The answer required is how many lines of the following entries contain the word "hexagonal", with no other words.

(Saved entries)
☆ ☆ ☆ ☆ ☆
Machine-learning estimates, not calculations

| crystal | theory | work of separation [J/m²] |
|---|---|---|
| orthorhombic RuB₂(001)/cubic ScSe(100) interface | ML-predicted r2SCAN+rVV10 | 2.64 |
| cubic Pb(110)/hexagonal Nb₃S₄(101̄0) interface | ML-predicted r2SCAN+rVV10 | 1.37 |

Estimates for ideal, clean interfaces

ML-estimated r2SCAN+rVV10 gives a cubic LaRu2 (100)/tetragonal ZrH2 (101) stack a separation work of 2.49 J/m².

ML-estimated r2SCAN+rVV10 gives a L12 NbIr3 (100)/L12 Ni3Si (100) stack a separation work of 5.51 J/m².

ML-estimated r2SCAN+rVV10 predicts that a hcp Tl (10-10)/D03 LaMg3 (110) stack has a separation work of 1.37 J/m².

ML-estimated r2SCAN+rVV10 predicts that a B20 PdGa (100)/cubic BaTe (100) stack (remark: this method failed a lab check: work of separation) has a separation work of 1.14 J/m².

ML-estimated r2SCAN+rVV10 predicts that a monoclinic TaAs2 (20-1)/B2 TiTc (100) stack has a separation work of 3.8 J/m².

ML-estimated r2SCAN+rVV10 predicts that a tetragonal WSi2 (110)/tetragonal BaTiO3 (110) stack (remark: this method failed a lab check: work of separation) has a separation work of 1.9 J/m².

ML-estimated r2SCAN+rVV10 gives the Ta (110)/TaB (101) interface (remark: this method has passed no lab check, and failed one on pairs that react) an ideal work of separation (W_sep) of 4.84 J/m².

ML-estimated r2SCAN+rVV10 gives I4/mmm TiH2(101) on P-1 Nb2Se9(010) (remark: this method failed a lab check: work of separation) a separation work of 1.03 J/m².

ML-estimated r2SCAN+rVV10 predicts that I4/mcm AgAuF4(101) on I41/a SrZnF4(101) has a separation work of 0.59 J/m².

ML-estimated r2SCAN+rVV10 predicts that the TiAl (101)/rock salt-structured TaN (110) interface (remark: this method has passed no lab check, and failed one on pairs that react) has an ideal work of separation (W_sep) of 3.81 J/m².

ML-estimated r2SCAN+rVV10 predicts that a tetragonal MnAl (001)/B2 TiTc (100) stack has a separation work of 5.02 J/m².

ML-estimated r2SCAN+rVV10 gives the In (101)/β-silicon nitride-structured Si3N4 (0001) interface (remark: this method failed its lab check) an ideal work of separation (W_sep) of 0.93 J/m².

ML-estimated r2SCAN+rVV10 predicts that the Pd (001)/Ti2N (110) interface (remark: this method has passed no lab check, and failed one on pairs that react) has an ideal work of separation (W_sep) of 4.49 J/m².

ML-estimated r2SCAN+rVV10 predicts that a tetragonal Zr2Ni (110)/cubic RbCaF3 (100) stack (remark: this method failed a lab check: work of separation) has a separation work of 1.26 J/m².

ML-estimated r2SCAN+rVV10 gives an orthorhombic Ti6Ge5 (110)/orthorhombic PbBr2 (001) stack (remark: this method failed a lab check: work of separation) a separation work of 1.17 J/m².

ML-estimated r2SCAN+rVV10 predicts that Pnma Pd3B(001) on F-43m GaSb(110) (remark: this method failed a lab check: work of separation) has a separation work of 1.89 J/m².

ML-estimated r2SCAN+rVV10 predicts that a tetragonal TaAs (103)/orthorhombic Ba2ZnSb2 (110) stack (remark: this method failed a lab check: work of separation) has a separation work of 0.85 J/m².

ML-estimated r2SCAN+rVV10 predicts that Fm-3m ErAs(100) on Cmcm ScGe(001) has a separation work of 1.24 J/m².

ML-estimated r2SCAN+rVV10 gives a tetragonal Ba2PbO4 (001)/orthorhombic GeS (100) stack a separation work of 0.92 J/m².

ML-estimated r2SCAN+rVV10 gives Im-3m Ir3Ge7(100) on I-4 Ni3P(100) a separation work of 2.79 J/m².

ML-estimated r2SCAN+rVV10 gives a hexagonal Zr5Si3 (10-10)/tetragonal Zr3Te (110) stack a separation work of 3.72 J/m².

ML-estimated r2SCAN+rVV10 gives an orthorhombic HfSi (110)/cubic Cu3TaS4 (100) stack (remark: this method failed a lab check: work of separation) a separation work of 1.37 J/m².

ML-estimated r2SCAN+rVV10 gives a cubic PbSe (100)/α-Mg3Sb2 (10-11) stack a separation work of 0.67 J/m².

ML-estimated r2SCAN+rVV10 gives P-31m Ta2N(0001) on R-3m MgAl2Se4(0001) (remark: this method failed a lab check: work of separation) a separation work of 0.92 J/m².

ML-estimated r2SCAN+rVV10 gives R-3 CaSnO3(01-12) on Pnnm RuAs2(001) a separation work of 1.71 J/m².

ML-estimated r2SCAN+rVV10 gives an orthorhombic SrSn (010)/triclinic Ca2V2O7 (001) stack (remark: this method failed a lab check: work of separation) a separation work of 1.19 J/m².

ML-estimated r2SCAN+rVV10 gives the La (111)/MoB2 (10−14) interface (remark: this method has passed no lab check, and failed one on pairs that react) an ideal work of separation (W_sep) of 3.19 J/m².

ML-estimated r2SCAN+rVV10 predicts that I4/mcm Hf2Ge(112) on P63/mmc Mg(10-10) has a separation work of 2.36 J/m².

ML-estimated r2SCAN+rVV10 gives a tetragonal WSi2 (001)/hexagonal TaB2 (10-12) stack a separation work of 4.1 J/m².

ML-estimated r2SCAN+rVV10 predicts that a fcc Pd (100)/trigonal Ta2C (0001) stack has a separation work of 5.89 J/m².

ML-estimated r2SCAN+rVV10 gives Fm-3m LaSb(100) on Fm-3m Ag(100) a separation work of 1.35 J/m².

ML-estimated r2SCAN+rVV10 gives the Al (111)/ZrSi (111) interface (remark: this method has passed no lab check, and failed one on pairs that react) an ideal work of separation (W_sep) of 2.21 J/m².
☆ ☆ ☆ ☆ ☆
## Result
3